Work to be completed = Below are the entries; give again exactly the lines from the one mentioning "of -1.22 V." through the one mentioning "According to ML-r2SCAN, a-SiO2/a-HfO2 (oxide layer: 75%", inclusive.

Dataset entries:
# # # # #

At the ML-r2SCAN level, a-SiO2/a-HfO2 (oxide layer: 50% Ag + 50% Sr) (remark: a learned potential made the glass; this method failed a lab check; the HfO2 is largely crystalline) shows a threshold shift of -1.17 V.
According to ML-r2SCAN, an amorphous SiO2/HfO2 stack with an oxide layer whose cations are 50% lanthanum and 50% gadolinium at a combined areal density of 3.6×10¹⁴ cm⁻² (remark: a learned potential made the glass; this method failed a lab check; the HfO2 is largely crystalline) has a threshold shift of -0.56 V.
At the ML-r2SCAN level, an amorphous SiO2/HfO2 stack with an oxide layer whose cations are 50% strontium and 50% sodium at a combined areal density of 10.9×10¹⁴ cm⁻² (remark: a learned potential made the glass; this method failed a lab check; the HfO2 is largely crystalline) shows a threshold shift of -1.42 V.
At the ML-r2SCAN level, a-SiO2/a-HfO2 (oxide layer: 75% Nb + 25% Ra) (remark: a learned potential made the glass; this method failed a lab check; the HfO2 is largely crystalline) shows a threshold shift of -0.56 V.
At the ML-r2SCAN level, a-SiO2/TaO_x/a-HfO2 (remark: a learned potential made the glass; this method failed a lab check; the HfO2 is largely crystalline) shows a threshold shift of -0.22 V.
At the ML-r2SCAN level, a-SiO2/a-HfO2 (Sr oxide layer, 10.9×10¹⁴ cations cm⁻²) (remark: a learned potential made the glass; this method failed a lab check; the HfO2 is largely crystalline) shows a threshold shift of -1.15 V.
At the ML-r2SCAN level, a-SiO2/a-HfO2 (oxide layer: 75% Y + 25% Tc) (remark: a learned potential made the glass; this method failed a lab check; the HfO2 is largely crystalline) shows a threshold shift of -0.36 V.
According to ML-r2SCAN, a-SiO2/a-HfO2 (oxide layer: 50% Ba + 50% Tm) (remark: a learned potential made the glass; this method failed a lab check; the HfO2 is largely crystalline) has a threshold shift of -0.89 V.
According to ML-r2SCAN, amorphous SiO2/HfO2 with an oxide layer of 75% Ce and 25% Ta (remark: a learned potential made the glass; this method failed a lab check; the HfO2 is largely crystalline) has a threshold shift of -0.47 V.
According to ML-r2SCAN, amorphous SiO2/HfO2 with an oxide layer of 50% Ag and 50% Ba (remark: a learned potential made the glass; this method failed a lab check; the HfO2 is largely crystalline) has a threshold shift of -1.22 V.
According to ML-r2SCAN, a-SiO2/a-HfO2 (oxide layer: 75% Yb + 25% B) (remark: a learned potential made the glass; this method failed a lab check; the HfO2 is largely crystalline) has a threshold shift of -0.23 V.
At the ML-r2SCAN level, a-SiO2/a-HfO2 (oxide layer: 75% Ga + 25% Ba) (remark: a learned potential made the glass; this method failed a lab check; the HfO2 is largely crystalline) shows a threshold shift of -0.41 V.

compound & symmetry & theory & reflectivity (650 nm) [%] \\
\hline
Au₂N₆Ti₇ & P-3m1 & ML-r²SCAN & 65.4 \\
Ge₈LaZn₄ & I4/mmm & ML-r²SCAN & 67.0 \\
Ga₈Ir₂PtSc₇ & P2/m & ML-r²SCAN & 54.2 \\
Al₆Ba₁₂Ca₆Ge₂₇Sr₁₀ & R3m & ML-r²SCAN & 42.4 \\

# # # # #

The completed task =
According to ML-r2SCAN, amorphous SiO2/HfO2 with an oxide layer of 50% Ag and 50% Ba (remark: a learned potential made the glass; this method failed a lab check; the HfO2 is largely crystalline) has a threshold shift of -1.22 V.
According to ML-r2SCAN, a-SiO2/a-HfO2 (oxide layer: 75% Yb + 25% B) (remark: a learned potential made the glass; this method failed a lab check; the HfO2 is largely crystalline) has a threshold shift of -0.23 V.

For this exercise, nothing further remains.